● **Task item**:
In the listing that follows, the range to quote begins at the line that has "remark: this method missed its lab check; ωB97M-V's barriers" and ends after the line that has "minimum: 45.7 kJ/mol"; quote it verbatim and add nothing.

☆ ☆ ☆ ☆ ☆

OH⁻-mediated Si–N bond breaking in the Si(OH)3-NH2 cluster model of silicon nitride in water, microsolvated by 4 extra waters, 1 mol/L etchant, associative route
functional: r²SCAN-D4/SMD//B3LYP-D4
remark: this method missed its lab check; ωB97M-V's Si-N barriers are far below those from measured etch rates
Gibbs energy of activation at 25 °C taken as the largest increase from the reactants or any preceding minimum: 53.4 kJ/mol
log10 of the pseudo-first-order Eyring rate constant per bond in s⁻¹ at 25 °C and 1 mol/L etchant: 3.4

Si-O bond breaking by HF2⁻(aq) in SiO2 modeled as a Si(OH)F2-OSi(OH)3 cluster, microsolvated by 3 extra waters, 1 mol/L etchant, associative route
functional: PBE0-D3(BJ)/SMD//B3LYP-D4
remark: this method missed its lab check
Gibbs energy of activation at 25 °C taken as the largest increase from the reactants or any preceding minimum: 51.4 kJ/mol
log10 of the pseudo-first-order Eyring rate constant per bond in s⁻¹ at 25 °C and 1 mol/L etchant: 3.8

aqueous-phase H3O⁺-promoted hydrolysis of the Si–O linkage in Si(CH3)3-OSi(CH3)3, direct reaction in 1 M etchant without forming an adduct, 3 extra explicit solvent waters
functional: r²SCAN-D4/SMD//B3LYP-D4
remark: this method missed its lab check; a structure keeps a stray imaginary mode; probably too high, as the hydronium must stay beside the bond
Gibbs energy of activation at 25 °C taken as the largest increase from the reactants or any preceding minimum: 94.6 kJ/mol
log10 of the pseudo-first-order Eyring rate constant per bond in s⁻¹ at 25 °C and 1 mol/L etchant: -3.8

aqueous cleavage of the B-N bond of B(NH2)(OH)-NHB(NH2)2 (a cluster model of boron nitride) by HF with H3O⁺, 3 additional explicit water molecules, 1 M preassociated etchant, associative pathway
functional: r²SCAN-D4/SMD//B3LYP-D4
remark: this method missed its lab check; probably overstates the barrier, as another protonated group would leave first; rough, as its top isn't a saddle
Gibbs energy of activation at 25 °C taken as the largest increase from the reactants or any preceding minimum: 63.8 kJ/mol
common logarithm of the transition-state theory (TST) rate per bond per second with 1 molar pre-associated etchant at 25 °C: 1.6

Si–O bond cleavage in SiH3–OSiH3 (HSQ cluster model) by H2O in aqueous solution, model with 3 extra explicit waters, reacting associatively in pure water
functional: DLPNO-CCSD(T)/CBS//B3LYP-D4 plus ωB97M-V/SMD solvation
remark: this method missed its lab check
Gibbs energy of activation at 25 °C taken as the largest increase from the reactants or any preceding minimum: 101.7 kJ/mol
log10 of the pseudo-first-order Eyring rate constant per bond in s⁻¹ at 25 °C in pure water: -5.0

Ge–O bond cleavage in Ge(OH)3-OSiH3 (a cluster model of SiGe oxide) by aqueous HF2⁻, 3 additional explicit H₂O, etchant at 1 mol L⁻¹, alternative pathway (associative) rather than the lowest found
functional: PBE0-D3(BJ)/SMD//B3LYP-D4
remark: this method missed its lab check; the vibrations don't confirm a saddle
Gibbs energy of activation at 25 °C taken as the largest increase from the reactants or any preceding minimum: 38.6 kJ/mol

Si-H bond breaking in SiF3-H (etch species: OH⁻, solvent: water), 3 additional explicit H₂O, etchant at 1 mol L⁻¹, alternative pathway (associative) rather than the lowest found
functional: DLPNO-CCSD(T)/CBS//B3LYP-D4 plus ωB97M-V/SMD solvation
remark: this method missed its lab check; rough, as a constrained structure stands in for a saddle
Gibbs energy of activation at 25 °C taken as the largest increase from the reactants or any preceding minimum: 109.8 kJ/mol

Si-Ge bond breaking by OH⁻(aq) in SiGe modeled as a SiF3-GeH3 cluster, microsolvated by 3 extra waters, 1 mol/L etchant, associative route
functional: ωB97M-V/C-PCM//B3LYP-D4
remark: this method missed its lab check; ωB97M-V's barriers for Ge and SiGe are far above those from measured etch rates
Gibbs energy of activation at 25 °C taken as the largest increase from the reactants or any preceding minimum: 45.7 kJ/mol
log10 of the pseudo-first-order Eyring rate constant per bond in s⁻¹ at 25 °C and 1 mol/L etchant: 4.8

☆ ☆ ☆ ☆ ☆

● **Result**:
remark: this method missed its lab check; ωB97M-V's barriers for Ge and SiGe are far above those from measured etch rates
Gibbs energy of activation at 25 °C taken as the largest increase from the reactants or any preceding minimum: 45.7 kJ/mol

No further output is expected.